» **TASK DIRECTIONS**: What follows is data; output all of it exactly as given.

» **PROVIDED ENTRIES**:
C 23.989 1.886 10.774
C 29.322 1.889 10.78
C 34.661 1.897 10.782
Si 4.446 2.528 10.754
Si 9.773 2.52 10.763
Si 15.102 2.516 10.769
Si 20.435 2.515 10.772
Si 25.767 2.517 10.776
Si 31.103 2.52 10.781
C 4.446 4.425 10.761
C 9.774 4.415 10.766
C 15.102 4.409 10.77
C 20.434 4.408 10.772
C 25.766 4.412 10.775
C 31.096 4.416 10.777
Si 7.997 5.041 10.764
Si 13.325 5.034 10.769
Si 18.657 5.031 10.772
Si 23.99 5.034 10.774
Si 29.321 5.037 10.776
C 7.997 6.93 10.767
C 13.325 6.922 10.771
C 18.657 6.917 10.773
C 23.989 6.922 10.772
C 29.319 6.928 10.774
Si 16.88 7.549 10.772
Si 11.548 7.556 10.77
Si 22.212 7.55 10.772
Si 27.543 7.556 10.773
C 16.88 9.442 10.774
C 22.212 9.444 10.771
C 11.549 9.45 10.772
C 27.541 9.452 10.771
Si 13.326 10.072 10.774
Si 18.658 10.064 10.774
Si 23.988 10.072 10.771
C 13.326 11.96 10.777
C 18.658 11.95 10.775
C 23.987 11.96 10.769
Si 15.103 12.59 10.78
Si 20.433 12.588 10.771
C 15.103 14.483 10.787
C 20.433 14.482 10.768
Si 18.656 15.11 10.775
C 18.659 16.997 10.782
Si 16.885 17.636 10.785
C 3.582 -0.625 12.243
Si 5.338 0.005 12.281
Si 10.657 0 12.302
Si 15.99 -0.003 12.307
Si 0.197 0.118 12.29
C 5.339 1.898 12.291
C 10.66 1.888 12.303
C 15.991 1.885 12.308
C 21.323 1.885 12.312
C 26.655 1.888 12.315
C 31.992 1.891 12.319
Si 7.11 2.524 12.295
Si 12.436 2.517 12.306
Si 17.768 2.515 12.31
Si 23.101 2.516 12.313
Si 28.434 2.518 12.317
Si 33.773 2.521 12.321
C 7.111 4.42 12.301
C 12.437 4.412 12.307
C 17.768 4.408 12.31
C 23.1 4.41 12.312
C 28.431 4.414 12.315
Si 10.66 5.037 12.306
Si 15.991 5.032 12.31
Si 21.324 5.031 12.311
Si 26.656 5.036 12.313
Si 31.988 5.038 12.315
Si 5.335 5.051 12.299
C 10.661 6.926 12.308
C 15.991 6.919 12.31
C 21.323 6.919 12.311
C 26.654 6.925 12.312
Si 19.546 7.548 12.311
Si 8.883 7.559 12.307
Si 14.213 7.552 12.31
Si 24.878 7.553 12.311
Si 30.208 7.558 12.312
C 14.213 9.446 12.312
C 19.547 9.44 12.312
C 24.877 9.448 12.31
C 8.884 9.454 12.309
Si 10.661 10.076 12.311
Si 15.991 10.066 12.313
Si 21.323 10.066 12.309
Si 26.653 10.074 12.31
C 15.991 11.951 12.315
C 21.324 11.952 12.308
Si 12.438 12.595 12.316
Si 17.766 12.578 12.311
Si 23.099 12.59 12.307
C 17.765 14.469 12.309
C 23.099 14.484 12.304
Si 15.994 15.114 12.323
Si 21.322 15.107 12.303
C 16.007 17.006 12.333
C 21.325 16.994 12.298
Si 19.556 17.634 12.312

» **EXERCISE OUTPUT**:
C 23.989 1.886 10.774
C 29.322 1.889 10.78
C 34.661 1.897 10.782
Si 4.446 2.528 10.754
Si 9.773 2.52 10.763
Si 15.102 2.516 10.769
Si 20.435 2.515 10.772
Si 25.767 2.517 10.776
Si 31.103 2.52 10.781
C 4.446 4.425 10.761
C 9.774 4.415 10.766
C 15.102 4.409 10.77
C 20.434 4.408 10.772
C 25.766 4.412 10.775
C 31.096 4.416 10.777
Si 7.997 5.041 10.764
Si 13.325 5.034 10.769
Si 18.657 5.031 10.772
Si 23.99 5.034 10.774
Si 29.321 5.037 10.776
C 7.997 6.93 10.767
C 13.325 6.922 10.771
C 18.657 6.917 10.773
C 23.989 6.922 10.772
C 29.319 6.928 10.774
Si 16.88 7.549 10.772
Si 11.548 7.556 10.77
Si 22.212 7.55 10.772
Si 27.543 7.556 10.773
C 16.88 9.442 10.774
C 22.212 9.444 10.771
C 11.549 9.45 10.772
C 27.541 9.452 10.771
Si 13.326 10.072 10.774
Si 18.658 10.064 10.774
Si 23.988 10.072 10.771
C 13.326 11.96 10.777
C 18.658 11.95 10.775
C 23.987 11.96 10.769
Si 15.103 12.59 10.78
Si 20.433 12.588 10.771
C 15.103 14.483 10.787
C 20.433 14.482 10.768
Si 18.656 15.11 10.775
C 18.659 16.997 10.782
Si 16.885 17.636 10.785
C 3.582 -0.625 12.243
Si 5.338 0.005 12.281
Si 10.657 0 12.302
Si 15.99 -0.003 12.307
Si 0.197 0.118 12.29
C 5.339 1.898 12.291
C 10.66 1.888 12.303
C 15.991 1.885 12.308
C 21.323 1.885 12.312
C 26.655 1.888 12.315
C 31.992 1.891 12.319
Si 7.11 2.524 12.295
Si 12.436 2.517 12.306
Si 17.768 2.515 12.31
Si 23.101 2.516 12.313
Si 28.434 2.518 12.317
Si 33.773 2.521 12.321
C 7.111 4.42 12.301
C 12.437 4.412 12.307
C 17.768 4.408 12.31
C 23.1 4.41 12.312
C 28.431 4.414 12.315
Si 10.66 5.037 12.306
Si 15.991 5.032 12.31
Si 21.324 5.031 12.311
Si 26.656 5.036 12.313
Si 31.988 5.038 12.315
Si 5.335 5.051 12.299
C 10.661 6.926 12.308
C 15.991 6.919 12.31
C 21.323 6.919 12.311
C 26.654 6.925 12.312
Si 19.546 7.548 12.311
Si 8.883 7.559 12.307
Si 14.213 7.552 12.31
Si 24.878 7.553 12.311
Si 30.208 7.558 12.312
C 14.213 9.446 12.312
C 19.547 9.44 12.312
C 24.877 9.448 12.31
C 8.884 9.454 12.309
Si 10.661 10.076 12.311
Si 15.991 10.066 12.313
Si 21.323 10.066 12.309
Si 26.653 10.074 12.31
C 15.991 11.951 12.315
C 21.324 11.952 12.308
Si 12.438 12.595 12.316
Si 17.766 12.578 12.311
Si 23.099 12.59 12.307
C 17.765 14.469 12.309
C 23.099 14.484 12.304
Si 15.994 15.114 12.323
Si 21.322 15.107 12.303
C 16.007 17.006 12.333
C 21.325 16.994 12.298
Si 19.556 17.634 12.312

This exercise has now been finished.